Your assignment:
State how many lines below hold the word "RPBE". Give that number and no other text.
+-------+
ML-r²SCAN+rVV10 gives the (110) tetragonal Al2TeS2 surface (No. 109) a surface energy of 0.69 J/m2. ML-r²SCAN+rVV10 gives bilayer Na2Pd(OH)6 (remark: this method failed a lab check) a work of separation of 0.602 J/m². ML-r²SCAN+rVV10 predicts that amorphous W0.63La0.37O2.445 (remark: a learned potential made the glass) has a density of 6.14 g/cm³. ML-r²SCAN+rVV10 with HSE06 band edges gives InGaAs2(100) [zincblende (110)] covered by GeSe(100) a valence offset (film less substrate) of -0.08 eV. ML-r²SCAN on a learned potential's paths predicts that Ca diffusion via vacancies in monoclinic Ca2Nb6O15(TeO3)2 (No. 12) (ion charge: 2, path: the easiest) has a migration barrier of 2.71 eV. ML-HSE06 predicts that rhombohedral Ge3Se7 (No. 166) has an estimated band gap of 0.00 eV. ML-r²SCAN+rVV10 predicts that HfW2(100) on top of AgTcO4(101) (remark: this method failed a lab check) has a work of separation of 4.99 J/m². ML-r2SCAN gives a ScPt3/O-terminated diamond(111) Schottky junction an interface energy of -2.95 J/m². ML-r2SCAN gives hexagonal Cu2Au3Al3 (No. 189) an estimated band gap of 0.00 eV. ML-r²SCAN+rVV10 predicts that the Mg_Mo + Mo_Mg antisite pair in monoclinic Mg2MoO5 (No. 14) (charge: 0) has an energy to exchange two nearby atoms of 3.85 eV. ML-r²SCAN+rVV10 gives Ar(110) on top of Bi2O2Se(103) (remark: this method failed a lab check) a work of separation of 0.13 J/m². ML-r2SCAN predicts that EuSi2 on Si(111), with segregated Ga has an interface energy of 0.56 J/m².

# Surrogate-model predictions for possibly hypothetical materials (not first-principles results)

| Crystal | Symmetry | System | Method | Electron work function [eV] |
|---|---|---|---|---|
| Ca12Ni9Sb16Pd3 | #63 | (061) surface | ML-r2SCAN meta-GGA | 3.86 |
| Nb6RhSb | #200 | (110) surface | ML-r²SCAN+rVV10 | 4.03 |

Properties predicted by machine learning for possibly hypothetical materials (not simulated directly).

ML-RPBE run on Y3UIn4Te4 (P-3m1, trigonal), (01-13) facet finished: adsorption energy of O by RPBE = -1.59 eV
an ML model of the study of adsorption in HSE06 (starting from r²SCAN+rVV10's structures) run on YCuGe (P-62m, hexagonal), (10-10) facet finished: adsorption energy of S by HSE06 = -2.99 eV
ML-BEEF-vdW, on RPBE's structures run on Mn2Nb3Fe4Pd2C4 (P4/m, tetragonal), (100) facet finished: adsorption energy of Cl by BEEF-vdW = -1.84 eV
ML-DFT-r2SCAN run on cobalt diphosphide (P21212, orthorhombic), (001) facet finished: adsorption energy of CO by r2SCAN = -1.29 eV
| crystal | space group | case | method | remark | transition level above valence band (+1/0) [eV] |
|---|---|---|---|---|---|
| Ba6TeS5 | C2/m | vacant Te site (VTe) | ML-DD-RSH-CAM | further charges may be stable | 3.13 |
| GaHg2AgS4 | I-42m | Pr dopant on a Ga site (PrGa) | ML-r2SCAN with HSE06 band edges | further charges may be stable; 4f levels left out | 0.30 |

# Properties predicted by machine learning for materials that may not exist (not simulated directly)

When Cs2Rb2CaMn3F12 (P1) is calculated with ML-r²SCAN+U, the electron effective mass is 0.51 m₀. When Ca2InRuO6 (C2/m) is calculated with ML-r2SCAN, the electron effective mass is 1.89 m₀. When boron antimonide (BSb) (P42/mnm) is calculated with ML-HSE06 with spin-orbit coupling where it matters, over all directions, the electron effective mass is 0.28 m₀. When RaLa2CoO5 (Immm) is calculated with ML-r²SCAN+U, the electron effective mass is 0.89 m₀. When Ca3MoN4 (C2/c) is calculated with ML-r2SCAN, the electron effective mass is 1.69 m₀. We ran ML-r²SCAN+rVV10 on ordered Mg0.2Zn0.8S (Imm2) and found that its electron effective mass is 0.221 m₀. When rubidium hexabromoplatinate (Rb2PtBr6) (Fm-3m) is calculated with ML-r²SCAN+rVV10, the electron effective mass is 0.49 m₀. We ran ML-r²SCAN+rVV10 on C7H8Cl2O4 (C2) and found that its electron effective mass is 7.0 m₀. We ran ML-HSE06 with spin-orbit coupling where it matters, over all directions on FrZnAlAs2 (Pnma) (carriers: electrons) and found that its electron effective mass is 0.242 m₀. When KScSe2 (P21) is calculated with ML-r2SCAN, the electron effective mass is 1.22 m₀. When rocksaline MgWN2 is calculated with ML-r2SCAN, the electron effective mass is 0.57 m₀. When MnPdAsO6 (C2/c) is calculated with ML-r²SCAN+U, the electron effective mass is 1.31 m₀. When LiLa2RuO6 (P21/c) is calculated with ML-r2SCAN, the electron effective mass is 3.4 m₀. When Li2RaGeS4 (P-1) is calculated with ML-r2SCAN, the electron effective mass is 0.78 m₀. When TbAgS2 (P-421m) is calculated with ML-r²SCAN+rVV10, the electron effective mass is 0.44 m₀. We ran ML-r²SCAN+rVV10 on BaTh2S5 (I4122) and found that its electron effective mass is 0.81 m₀. We ran ML-r2SCAN on TlLiCaF6 (P42nm) and found that its electron effective mass is 0.89 m₀. When CuGa3Ge2Te2 (P-4m2) is calculated with ML-r²SCAN+rVV10, the electron effective mass is 0.072 m₀. When ordered Cs0.5K0.5SrAlF6 (P312) is calculated with ML-r2SCAN, the electron effective mass is 0.56 m₀. We ran ML-r2SCAN on Y4Zr3O12 (P-1) and found that its electron effective mass is 2.65 m₀. When Ba6Nb5Sn4P5O30 (P-1) is calculated with ML-r2SCAN, the electron effective mass is 6.4 m₀. We ran ML-r2SCAN on Rb2CdNi2O4 (C2/m) and found that its electron effective mass is 2.25 m₀. When Zn6O5F2 (I-4m2) is calculated with ML-r2SCAN, the electron effective mass is 0.272 m₀. When Sr8Sb5Cl (I-4) is calculated with ML-r²SCAN+rVV10, the electron effective mass is 0.56 m₀. We ran ML-r²SCAN+rVV10 on Mg6Sn2Ge9I34 (C2/m) and found that its electron effective mass is 0.56 m₀. When Rb2Zn3Se4 (C2/c) is calculated with ML-HSE06 with spin-orbit coupling where it matters, over all directions, the electron effective mass is 0.215 m₀. When Cu3CoAl2O6 (C2/m) is calculated with ML-r2SCAN, the electron effective mass is 1.45 m₀. We ran ML-r2SCAN on Y2AgHgO2F5 (P2/m) and found that its electron effective mass is 0.78 m₀. We ran ML-r2SCAN on BaGa2SiS6 (P1) and found that its electron effective mass is 0.82 m₀. We ran ML-r²SCAN+rVV10 on CrGeS3 (P21/m) and found that its electron effective mass is 1.21 m₀. We ran ML-r²SCAN+rVV10 on ordered Na0.75Li0.25GaSi2O6 (P2) and found that its electron effective mass is 0.46 m₀. We ran ML-r²SCAN+rVV10 on AlSnH13C12Cl5O (P-1) and found that its electron effective mass is 3.7 m₀.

ML estimates (not first-principles results)

Sn(100) contact to monolayer α-In<sub>2</sub>Se<sub>3</sub> (octahedral In down)
functional: ML-r2SCAN+rVV10 with HSE06 band edges
remark: this method failed a lab check
Schottky barrier to the conduction band: -0.46 eV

## amorphous Ga59Mg36Y5 oxide
ML-DFT-r2SCAN results
remark: a learned potential made the glass
predicted band gap including tail states: 3.30 eV

## amorphous SiTiOxNy (Si:Ti = 87:13, O:N = 91:9)
ML-DFT-HSE06 results
remark: a learned potential made the glass
predicted band gap including tail states: 3.81 eV

## a-Ge₀.₆₇Te₀.₃₃
ML-r2SCAN+D3 results
remark: a learned potential made the glass
predicted band gap E_g excluding band-tail states: 1.06 eV

## amorphous Te66Ti34 oxide
ML-DFT-r2SCAN results
remark: a learned potential made the glass
predicted band gap including tail states: 2.37 eV

## a-Se₀.₅₇As₀.₂₉Ga₀.₁Ge₀.₀₄
ML-DFT-HSE06 results
remark: a learned potential made the glass
predicted band gap E_g excluding band-tail states: 2.13 eV

## a-Sb₀.₄₆S₀.₄₁Si₀.₁₃
ML-r2SCAN+D3 results
remark: a learned potential made the glass
predicted band gap E_g excluding band-tail states: 1.45 eV

## a-Te₀.₃₅Ge₀.₂₂Si₀.₁₆S₀.₁₅As₀.₁₂
ML-DFT-HSE06 results
remark: a learned potential made the glass
predicted band gap E_g excluding band-tail states: 1.64 eV

## amorphous Si60Sr28Ta12 oxynitride with 35% N
ML-DFT-HSE06 results
remark: a learned potential made the glass
predicted band gap including tail states: 3.81 eV

## amorphous silicon hafnium oxynitride (Si₀.₆₈Hf₀.₃₂O₁.₀₂₁N₀.₆₅₃)
ML-DFT-HSE06 results
remark: a learned potential made the glass
predicted band gap including tail states: 3.99 eV

## amorphous Si26Sb12Se47S15
ML-DFT-HSE06 results
remark: a learned potential made the glass
predicted band gap E_g excluding band-tail states: 2.67 eV

## amorphous Ga52Al48 oxide
ML-DFT-r2SCAN results
remark: a learned potential made the glass
predicted band gap including tail states: 3.47 eV

## amorphous germanium aluminum oxynitride (Ge₀.₇₄Al₀.₂₆O₁.₃₆N₀.₃₄)
ML-DFT-HSE06 results
remark: a learned potential made the glass
predicted band gap including tail states: 3.82 eV

## a-Sr₀.₆Ta₀.₂₉Si₀.₁₁O₁.₅₅
ML-DFT-r2SCAN results
remark: a learned potential made the glass
predicted band gap including tail states: 3.95 eV

## a-Al₀.₃₇Y₀.₃₃Si₀.₃O₁.₆₅
ML-DFT-HSE06 results
remark: a learned potential made the glass
predicted band gap including tail states: 5.56 eV

## a-Si₀.₉₇Sc₀.₀₃Ox
ML-DFT-r2SCAN results
remark: a learned potential made the glass
predicted band gap including tail states: 5.20 eV

## amorphous gallium tantalum oxynitride (Ga₀.₆Ta₀.₄O₁.₇₀₇N₀.₁₂₉)
ML-DFT-r2SCAN results
remark: a learned potential made the glass
predicted band gap including tail states: 3.35 eV

## a-Al₀.₃₉Si₀.₂₂Sr₀.₂₁Sc₀.₁₈O₁.₅
ML-DFT-r2SCAN results
remark: a learned potential made the glass
predicted band gap including tail states: 4.31 eV

## a-Mg₀.₅Al₀.₃₃La₀.₁₂Si₀.₀₅O₁.₂₈
ML-DFT-r2SCAN results
remark: a learned potential made the glass
predicted band gap including tail states: 3.83 eV

## a-Si₀.₄₆Ta₀.₄₄Ti₀.₀₆Y₀.₀₄O₂.₂
ML-DFT-r2SCAN results
remark: a learned potential made the glass
predicted band gap including tail states: 3.69 eV

## amorphous Sb23Ge17S60
ML-DFT-HSE06 results
remark: a learned potential made the glass
predicted band gap E_g excluding band-tail states: 2.59 eV

## a-Al₀.₄₂Si₀.₃₂Ta₀.₁₄Mg₀.₁₂O₁.₇₄
ML-DFT-r2SCAN results
remark: a learned potential made the glass
predicted band gap including tail states: 4.03 eV

## a-Te₀.₇₈Si₀.₂₂
ML-r2SCAN+D3 results
remark: a learned potential made the glass
predicted band gap E_g excluding band-tail states: 1.18 eV

## a-Si₀.₅₄Al₀.₃₁Ti₀.₀₈La₀.₀₇O₁.₈₁
ML-DFT-HSE06 results
remark: a learned potential made the glass
predicted band gap including tail states: 4.73 eV

## amorphous Si69W25Y6 oxynitride with 39% N
ML-DFT-r2SCAN results
remark: a learned potential made the glass
predicted band gap including tail states: 2.33 eV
+-------+
Task output:
2